◆ THE TASK ◆
Everything from the line containing "[LDA (VWN)+SOC] YWB4" through the line containing "[PET-MAD-S 1.6 (machine-learned potential)] CsLiCdS2" in the listing below should be copied exactly, and nothing more.
▬▬▬▬▬▬▬▬▬▬
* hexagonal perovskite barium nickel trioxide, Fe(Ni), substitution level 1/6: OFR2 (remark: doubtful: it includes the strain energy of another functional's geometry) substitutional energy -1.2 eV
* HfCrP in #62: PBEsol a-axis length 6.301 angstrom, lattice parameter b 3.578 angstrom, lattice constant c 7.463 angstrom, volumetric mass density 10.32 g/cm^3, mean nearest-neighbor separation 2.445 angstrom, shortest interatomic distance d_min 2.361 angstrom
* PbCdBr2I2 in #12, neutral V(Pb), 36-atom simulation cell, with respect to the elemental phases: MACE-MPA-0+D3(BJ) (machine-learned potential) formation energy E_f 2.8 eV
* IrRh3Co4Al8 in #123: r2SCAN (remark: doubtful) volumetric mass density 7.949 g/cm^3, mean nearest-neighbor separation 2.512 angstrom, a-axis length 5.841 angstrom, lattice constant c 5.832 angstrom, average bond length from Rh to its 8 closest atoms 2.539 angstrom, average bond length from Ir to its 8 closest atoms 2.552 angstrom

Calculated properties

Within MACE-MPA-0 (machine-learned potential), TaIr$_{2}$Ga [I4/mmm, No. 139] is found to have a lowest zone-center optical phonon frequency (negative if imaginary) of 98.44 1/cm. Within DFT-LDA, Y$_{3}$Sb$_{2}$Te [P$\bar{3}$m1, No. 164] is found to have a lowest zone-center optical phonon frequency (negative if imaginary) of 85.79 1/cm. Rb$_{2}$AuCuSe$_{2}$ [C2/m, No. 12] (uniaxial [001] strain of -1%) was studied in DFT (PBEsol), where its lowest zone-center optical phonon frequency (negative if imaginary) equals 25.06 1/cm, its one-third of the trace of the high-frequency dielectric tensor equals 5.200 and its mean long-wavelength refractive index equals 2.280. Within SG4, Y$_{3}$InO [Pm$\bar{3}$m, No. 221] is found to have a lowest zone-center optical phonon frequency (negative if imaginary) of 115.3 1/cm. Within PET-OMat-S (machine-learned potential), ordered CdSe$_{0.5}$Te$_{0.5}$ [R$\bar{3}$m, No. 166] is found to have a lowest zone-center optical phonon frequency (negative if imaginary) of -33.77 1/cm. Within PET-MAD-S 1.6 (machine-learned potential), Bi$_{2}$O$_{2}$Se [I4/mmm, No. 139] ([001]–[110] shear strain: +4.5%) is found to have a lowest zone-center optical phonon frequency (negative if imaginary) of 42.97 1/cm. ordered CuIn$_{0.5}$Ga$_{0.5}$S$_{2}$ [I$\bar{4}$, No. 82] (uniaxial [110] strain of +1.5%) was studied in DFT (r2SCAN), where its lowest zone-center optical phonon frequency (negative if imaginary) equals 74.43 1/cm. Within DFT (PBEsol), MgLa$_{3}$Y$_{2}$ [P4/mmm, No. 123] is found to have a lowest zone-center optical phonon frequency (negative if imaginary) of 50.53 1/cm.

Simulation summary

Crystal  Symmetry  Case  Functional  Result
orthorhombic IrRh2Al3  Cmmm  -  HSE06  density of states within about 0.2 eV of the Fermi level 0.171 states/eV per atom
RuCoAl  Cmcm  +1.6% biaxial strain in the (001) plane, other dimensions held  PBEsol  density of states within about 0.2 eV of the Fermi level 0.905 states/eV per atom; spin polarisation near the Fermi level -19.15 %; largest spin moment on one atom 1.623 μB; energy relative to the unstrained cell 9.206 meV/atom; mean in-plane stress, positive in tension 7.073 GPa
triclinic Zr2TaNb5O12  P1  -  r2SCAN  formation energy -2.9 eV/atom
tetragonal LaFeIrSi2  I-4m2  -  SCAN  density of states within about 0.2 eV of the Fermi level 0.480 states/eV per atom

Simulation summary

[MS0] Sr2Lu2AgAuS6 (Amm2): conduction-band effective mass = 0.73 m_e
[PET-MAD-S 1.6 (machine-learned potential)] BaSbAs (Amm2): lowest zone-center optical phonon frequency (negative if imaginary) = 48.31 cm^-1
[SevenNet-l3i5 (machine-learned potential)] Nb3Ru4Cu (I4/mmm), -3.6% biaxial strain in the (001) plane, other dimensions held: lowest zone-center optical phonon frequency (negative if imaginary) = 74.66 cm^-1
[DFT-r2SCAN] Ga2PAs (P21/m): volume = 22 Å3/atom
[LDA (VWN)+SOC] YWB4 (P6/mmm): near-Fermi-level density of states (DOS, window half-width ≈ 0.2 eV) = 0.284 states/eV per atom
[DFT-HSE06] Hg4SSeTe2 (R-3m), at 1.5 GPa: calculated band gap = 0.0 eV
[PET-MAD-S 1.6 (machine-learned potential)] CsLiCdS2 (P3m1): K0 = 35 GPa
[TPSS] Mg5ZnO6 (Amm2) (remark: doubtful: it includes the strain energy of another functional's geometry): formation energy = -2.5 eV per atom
▬▬▬▬▬▬▬▬▬▬
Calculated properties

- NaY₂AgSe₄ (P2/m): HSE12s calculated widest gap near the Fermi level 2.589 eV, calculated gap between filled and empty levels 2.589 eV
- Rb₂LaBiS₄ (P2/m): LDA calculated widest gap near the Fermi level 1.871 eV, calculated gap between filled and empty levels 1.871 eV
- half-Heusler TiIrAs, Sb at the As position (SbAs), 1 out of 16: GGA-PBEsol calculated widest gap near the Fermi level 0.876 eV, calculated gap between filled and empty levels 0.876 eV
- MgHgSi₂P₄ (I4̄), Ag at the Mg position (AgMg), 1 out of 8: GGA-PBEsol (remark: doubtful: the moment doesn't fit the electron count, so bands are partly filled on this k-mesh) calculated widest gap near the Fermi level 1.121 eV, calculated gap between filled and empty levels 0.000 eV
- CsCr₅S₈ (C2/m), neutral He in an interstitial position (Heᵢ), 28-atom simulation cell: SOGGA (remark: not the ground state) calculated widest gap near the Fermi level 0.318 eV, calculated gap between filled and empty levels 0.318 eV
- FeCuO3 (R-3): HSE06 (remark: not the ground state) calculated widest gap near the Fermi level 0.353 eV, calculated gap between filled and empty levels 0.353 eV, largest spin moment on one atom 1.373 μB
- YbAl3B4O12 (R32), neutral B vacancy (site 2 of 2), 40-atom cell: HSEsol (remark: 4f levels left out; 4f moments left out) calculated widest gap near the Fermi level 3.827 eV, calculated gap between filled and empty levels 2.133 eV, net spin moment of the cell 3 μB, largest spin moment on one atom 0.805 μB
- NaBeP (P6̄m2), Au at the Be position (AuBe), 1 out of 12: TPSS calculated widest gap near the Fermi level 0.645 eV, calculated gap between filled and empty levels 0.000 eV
▬▬▬▬▬▬▬▬▬▬
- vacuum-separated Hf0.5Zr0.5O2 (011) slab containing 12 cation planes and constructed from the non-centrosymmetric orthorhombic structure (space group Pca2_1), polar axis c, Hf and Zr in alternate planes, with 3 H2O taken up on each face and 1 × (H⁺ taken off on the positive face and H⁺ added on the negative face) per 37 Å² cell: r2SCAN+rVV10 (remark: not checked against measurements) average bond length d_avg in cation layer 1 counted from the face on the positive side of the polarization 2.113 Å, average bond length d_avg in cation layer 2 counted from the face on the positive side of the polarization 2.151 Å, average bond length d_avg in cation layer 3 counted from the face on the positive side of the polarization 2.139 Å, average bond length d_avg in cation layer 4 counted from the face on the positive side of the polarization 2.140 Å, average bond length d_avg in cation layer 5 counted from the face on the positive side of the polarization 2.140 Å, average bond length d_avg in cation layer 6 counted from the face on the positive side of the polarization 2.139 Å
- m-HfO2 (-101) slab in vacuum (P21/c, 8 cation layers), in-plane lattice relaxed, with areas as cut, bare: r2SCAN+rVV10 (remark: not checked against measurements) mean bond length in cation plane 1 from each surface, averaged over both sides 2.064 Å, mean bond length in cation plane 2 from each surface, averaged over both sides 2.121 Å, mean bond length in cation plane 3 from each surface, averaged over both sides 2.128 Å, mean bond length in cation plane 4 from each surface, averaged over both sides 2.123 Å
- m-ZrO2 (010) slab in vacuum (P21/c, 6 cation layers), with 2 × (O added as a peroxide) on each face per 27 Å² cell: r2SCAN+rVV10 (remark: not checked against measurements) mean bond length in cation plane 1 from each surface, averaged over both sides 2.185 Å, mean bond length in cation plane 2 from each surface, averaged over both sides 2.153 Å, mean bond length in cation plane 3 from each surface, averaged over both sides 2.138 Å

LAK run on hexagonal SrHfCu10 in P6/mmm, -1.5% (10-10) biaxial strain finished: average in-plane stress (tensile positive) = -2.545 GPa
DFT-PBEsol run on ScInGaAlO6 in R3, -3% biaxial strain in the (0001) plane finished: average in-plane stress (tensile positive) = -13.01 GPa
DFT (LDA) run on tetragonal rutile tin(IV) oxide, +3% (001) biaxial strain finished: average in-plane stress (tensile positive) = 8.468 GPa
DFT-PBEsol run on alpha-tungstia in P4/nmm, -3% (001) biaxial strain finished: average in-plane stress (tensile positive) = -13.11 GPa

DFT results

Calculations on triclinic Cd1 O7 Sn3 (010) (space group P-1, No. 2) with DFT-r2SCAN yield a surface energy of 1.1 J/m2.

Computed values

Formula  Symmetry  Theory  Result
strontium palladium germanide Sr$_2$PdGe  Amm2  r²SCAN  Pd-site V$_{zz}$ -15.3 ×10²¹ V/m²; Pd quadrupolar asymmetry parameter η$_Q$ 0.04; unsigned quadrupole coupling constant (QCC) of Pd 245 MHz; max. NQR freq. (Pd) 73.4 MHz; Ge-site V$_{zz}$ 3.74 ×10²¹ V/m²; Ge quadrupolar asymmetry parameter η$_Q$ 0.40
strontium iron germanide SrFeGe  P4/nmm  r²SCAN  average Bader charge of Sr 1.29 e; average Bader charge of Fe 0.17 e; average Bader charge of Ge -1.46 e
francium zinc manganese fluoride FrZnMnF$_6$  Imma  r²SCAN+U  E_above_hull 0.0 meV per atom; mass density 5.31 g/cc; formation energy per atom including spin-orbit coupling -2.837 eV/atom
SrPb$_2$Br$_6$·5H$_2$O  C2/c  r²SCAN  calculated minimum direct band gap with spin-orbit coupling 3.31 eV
▬▬▬▬▬▬▬▬▬▬
◆ EXPECTED OUTPUT ◆
[LDA (VWN)+SOC] YWB4 (P6/mmm): near-Fermi-level density of states (DOS, window half-width ≈ 0.2 eV) = 0.284 states/eV per atom
[DFT-HSE06] Hg4SSeTe2 (R-3m), at 1.5 GPa: calculated band gap = 0.0 eV
[PET-MAD-S 1.6 (machine-learned potential)] CsLiCdS2 (P3m1): K0 = 35 GPa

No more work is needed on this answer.